Problem: Transcribe each line below without altering anything.

Study material:
Estimates, from a fitted model

For each compound: ML-estimated lattice constant [angstroms]; ML-estimated bulk modulus [GPa]
P6/m CaHN, 5.663, 53
Fd-3m Mg0.3615Fe2.0485Ga0.36O4, 8.72, 190
P6/mmm Ge2Y, 4.252, 78
P-43m Al4SbN3, 4.786, 140
R-3m HNSr2, 5.278, 48
I-42m Ni4Sb4Ti2Zr, 6.38, 110
Pm-3n Gd3Pt4Sn13, 7.80, 90
Fd-3m SmEu2, 6.94, 15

Problem solution:
Estimates, from a fitted model

For each compound: ML-estimated lattice constant [angstroms]; ML-estimated bulk modulus [GPa]
P6/m CaHN, 5.663, 53
Fd-3m Mg0.3615Fe2.0485Ga0.36O4, 8.72, 190
P6/mmm Ge2Y, 4.252, 78
P-43m Al4SbN3, 4.786, 140
R-3m HNSr2, 5.278, 48
I-42m Ni4Sb4Ti2Zr, 6.38, 110
Pm-3n Gd3Pt4Sn13, 7.80, 90
Fd-3m SmEu2, 6.94, 15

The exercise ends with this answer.